• _Your goal_: Provide only the number of lines below in which the string "According" occurs.

• _Exercise material_:
According to ML-r²SCAN, Zr₄Ti₃GeO₁₆ (space group No. 13) has an ε(0) of 30.7.
According to ML-r²SCAN+U+rVV10 and HSE06, Fe(PF3)2(PF6)2 (space group P21/c) has an ε(0) of 4.12.
According to ML-r²SCAN0, Ba₃₅MgO₃₆ (space group No. 156) has an ε(0) of 22.9.
At the ML-r²SCAN level, Al₃TaN₄ (space group No. 186) shows an ε(0) of 12.9.
At the ML-r²SCAN level, RbBiO₃ (space group No. 148) shows an ε(0) of 9.2.
At the ML-HSE06 level, Ag₂SrSiO₄ (space group No. 7) shows an ε(0) of 11.0.
According to ML-r²SCAN+U and HSE06, Ba2VGe2O8 (space group P4bm) has an ε(0) of 11.9.
According to ML-r²SCAN+rVV10, Pb₃Sb₂Te₆ (space group No. 12) has an ε(0) of 204.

ML-DFT (r2SCAN) predicts that Mn2Co5Ir2 in P-1 has a daylight through a 10 nm film of 16.0 %. ML-DFT (r2SCAN) gives AuRu$_6$Fe$_5$VAl in P2/m a spin polarisation of current of 20 %. ML-r2SCAN+U predicts that MoMnMg$_2$O$_6$ in Cc has a distance to the next conduction band of its spin of 0.18 eV. ML-hybrid DFT (HSE06) predicts that In$_2$S$_5$ in I4/m has a birefringence of 0.355.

• _Completed exercise_: 5